Exercise brief:
Repeat the whole listing exactly as written.

Data extract:
──────

A fitted model's guesses for possibly hypothetical materials (not simulated directly):

ML-DFT (r2SCAN) predicts that TbThNb2In2Ru2 [Fm-3m] has a rms Fermi velocity of 3.03 ×10⁵ m/s.
ML-DFT (r2SCAN) gives SmNi2Ge2 [I4/mmm] a rms Fermi velocity of 4.90 ×10⁵ m/s.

──────

Finished task:
A fitted model's guesses for possibly hypothetical materials (not simulated directly):

ML-DFT (r2SCAN) predicts that TbThNb2In2Ru2 [Fm-3m] has a rms Fermi velocity of 3.03 ×10⁵ m/s.
ML-DFT (r2SCAN) gives SmNi2Ge2 [I4/mmm] a rms Fermi velocity of 4.90 ×10⁵ m/s.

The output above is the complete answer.